Work required:
Gather all lines in the records below that include the word "atoms".

Records for the task:
★ ★ ★ ★

Relaxed surfaces of CaB2C2 (P4/mbm)

Miller indices refer to the conventional cell with roughly a = 5.3 Å, c = 3.7 Å. A slab's termination, or an adsorbate's site, needn't be the most stable one. Unless it was free, the lattice is the bulk crystal's, which may come from another functional.

A (001) slab (12 B, 12 C and 6 Ca atoms), relaxed in RPBE:
30
Lattice="5.3896 0 0 0 5.3896 0 0 0 26.4838" pbc="T T F"
Ca 2.695 2.695 7.913
B 3.466 0.731 9.396
C 1.842 0.86 9.406
C 4.53 1.842 9.406
B 0.731 1.924 9.396
C 0.86 3.548 9.406
B 4.659 3.466 9.396
C 3.548 4.53 9.406
B 1.924 4.659 9.396
Ca 0 0 11.263
Ca 2.695 2.695 11.374
B 3.447 0.752 13.242
C 1.838 0.857 13.242
C 4.533 1.838 13.242
B 0.752 1.943 13.242
B 4.637 3.447 13.242
C 0.857 3.551 13.242
C 3.551 4.533 13.242
B 1.943 4.637 13.242
Ca 0 0 15.11
Ca 2.695 2.695 15.221
B 3.426 0.771 17.088
C 1.835 0.853 17.078
C 4.537 1.835 17.078
B 0.771 1.964 17.088
B 4.619 3.426 17.088
C 0.853 3.554 17.078
C 3.554 4.537 17.078
B 1.964 4.619 17.088
Ca 0 0 18.571

A (001) slab with H added as an adsorbate (24 B, 24 C, 12 Ca and 1 H atoms), relaxed in RPBE with the first 38 atoms held:
61
Lattice="5.3896 5.3896 0 -5.3896 5.3896 0 0 0 26.4838" pbc="T T F"
Ca -2.695 2.695 6.663
Ca 2.695 2.695 6.663
B 0.731 1.924 8.146
B -0.731 3.466 8.146
B -3.466 4.659 8.146
B 1.924 4.659 8.146
B -1.924 6.121 8.146
B 3.466 6.121 8.146
B 0.731 7.313 8.146
B -0.731 8.855 8.146
C -0.86 1.842 8.156
C 0.86 3.548 8.156
C -1.842 4.53 8.156
C 3.548 4.53 8.156
C -3.548 6.249 8.156
C 1.842 6.249 8.156
C -0.86 7.232 8.156
C 0.86 8.937 8.156
Ca 0 0 10.013
Ca 0 5.39 10.013
Ca -2.695 2.695 10.124
Ca 2.695 2.695 10.124
C -0.857 1.838 11.992
B 0.752 1.943 11.992
B -0.752 3.447 11.992
C 0.857 3.551 11.992
C -1.838 4.533 11.992
C 3.551 4.533 11.992
B -3.447 4.637 11.992
B 1.943 4.637 11.992
B -1.943 6.142 11.992
B 3.447 6.142 11.992
C -3.551 6.246 11.992
C 1.838 6.246 11.992
C -0.857 7.228 11.992
B 0.752 7.332 11.992
B -0.752 8.837 11.992
C 0.857 8.941 11.992
Ca -5.378 5.381 13.812
Ca -0.036 5.435 13.778
Ca -2.662 2.695 13.924
Ca -2.67 8.048 13.876
C -0.873 7.203 15.742
C 0.853 8.908 15.747
C 3.544 4.503 15.775
B -3.43 4.583 15.773
B -1.985 6.137 15.811
B 3.411 6.117 15.8
C -3.576 6.205 15.781
C 1.803 6.19 15.767
B 0.748 7.319 15.758
B -0.778 8.787 15.752
C -0.867 1.803 15.934
B 0.729 1.878 15.908
C -1.82 4.512 15.87
B 1.976 4.619 15.929
B -0.817 3.375 16.087
C 0.873 3.491 16.355
Ca -0.001 10.646 17.347
H 1.161 3.225 17.408
Ca -0.083 5.503 17.385

A (001) slab with H added as an adsorbate (24 B, 24 C, 12 Ca and 1 H atoms), relaxed in RPBE with the first 38 atoms held:
61
Lattice="5.3896 5.3896 0 -5.3896 5.3896 0 0 0 26.4838" pbc="T T F"
Ca -2.695 2.695 6.663
Ca 2.695 2.695 6.663
B 0.731 1.924 8.146
B -0.731 3.466 8.146
B -3.466 4.659 8.146
B 1.924 4.659 8.146
B -1.924 6.121 8.146
B 3.466 6.121 8.146
B 0.731 7.313 8.146
B -0.731 8.855 8.146
C -0.86 1.842 8.156
C 0.86 3.548 8.156
C -1.842 4.53 8.156
C 3.548 4.53 8.156
C -3.548 6.249 8.156
C 1.842 6.249 8.156
C -0.86 7.232 8.156
C 0.86 8.937 8.156
Ca 0 0 10.013
Ca 0 5.39 10.013
Ca -2.695 2.695 10.124
Ca 2.695 2.695 10.124
C -0.857 1.838 11.992
B 0.752 1.943 11.992
B -0.752 3.447 11.992
C 0.857 3.551 11.992
C -1.838 4.533 11.992
C 3.551 4.533 11.992
B -3.447 4.637 11.992
B 1.943 4.637 11.992
B -1.943 6.142 11.992
B 3.447 6.142 11.992
C -3.551 6.246 11.992
C 1.838 6.246 11.992
C -0.857 7.228 11.992
B 0.752 7.332 11.992
B -0.752 8.837 11.992
C 0.857 8.941 11.992
Ca 0.001 5.393 13.885
Ca -0.003 10.775 13.913
Ca -2.691 8.087 14.001
Ca 2.692 8.084 14.001
C -0.85 1.835 15.768
B 0.756 1.952 15.804
B -0.775 3.428 15.83
C 0.849 3.552 15.824
C -1.839 4.54 15.827
C 3.554 4.54 15.769
B -3.438 4.633 15.806
B 1.962 4.616 15.829
B 3.437 6.146 15.803
C -3.555 6.24 15.77
B -1.963 6.164 15.831
C 1.838 6.24 15.824
C -0.85 7.228 15.828
B 0.774 7.352 15.831
B -0.757 8.828 15.806
C 0.849 8.945 15.772
Ca 0 5.39 17.386
Ca 0.001 0 17.589
H 5.375 5.389 19.654

A (001) slab (24 B, 24 C and 12 Ca atoms), relaxed in RPBE with the first 38 atoms held:
60
Lattice="5.3896 5.3896 0 -5.3896 5.3896 0 0 0 26.4838" pbc="T T F"
Ca -2.695 2.695 6.663
Ca 2.695 2.695 6.663
B 0.731 1.924 8.146
B -0.731 3.466 8.146
B -3.466 4.659 8.146
B 1.924 4.659 8.146
B -1.924 6.121 8.146
B 3.466 6.121 8.146
B 0.731 7.313 8.146
B -0.731 8.855 8.146
C -0.86 1.842 8.156
C 0.86 3.548 8.156
C -1.842 4.53 8.156
C 3.548 4.53 8.156
C -3.548 6.249 8.156
C 1.842 6.249 8.156
C -0.86 7.232 8.156
C 0.86 8.937 8.156
Ca 0 0 10.013
Ca 0 5.39 10.013
Ca -2.695 2.695 10.124
Ca 2.695 2.695 10.124
C -0.857 1.838 11.992
B 0.752 1.943 11.992
B -0.752 3.447 11.992
C 0.857 3.551 11.992
C -1.838 4.533 11.992
C 3.551 4.533 11.992
B -3.447 4.637 11.992
B 1.943 4.637 11.992
B -1.943 6.142 11.992
B 3.447 6.142 11.992
C -3.551 6.246 11.992
C 1.838 6.246 11.992
C -0.857 7.228 11.992
B 0.752 7.332 11.992
B -0.752 8.837 11.992
C 0.857 8.941 11.992
Ca -0.001 0 13.858
Ca -0.001 5.389 13.858
Ca 2.695 2.696 13.973
Ca 2.693 8.084 13.972
C -0.854 1.834 15.829
B 0.771 1.963 15.84
B -0.773 3.424 15.84
C 0.852 3.553 15.833
C -1.836 4.536 15.83
C 3.553 4.536 15.831
B -3.427 4.618 15.84
B 1.963 4.617 15.841
C -3.555 6.242 15.831
B -1.965 6.16 15.839
C 1.834 6.241 15.831
B 3.424 6.16 15.839
C -0.854 7.224 15.832
B 0.77 7.353 15.841
B -0.773 8.814 15.84
C 0.851 8.943 15.831
Ca -0.003 5.389 17.318
Ca 5.388 5.389 17.319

★ ★ ★ ★

Solution:
A (001) slab (12 B, 12 C and 6 Ca atoms), relaxed in RPBE:
A (001) slab with H added as an adsorbate (24 B, 24 C, 12 Ca and 1 H atoms), relaxed in RPBE with the first 38 atoms held:
A (001) slab with H added as an adsorbate (24 B, 24 C, 12 Ca and 1 H atoms), relaxed in RPBE with the first 38 atoms held:
A (001) slab (24 B, 24 C and 12 Ca atoms), relaxed in RPBE with the first 38 atoms held:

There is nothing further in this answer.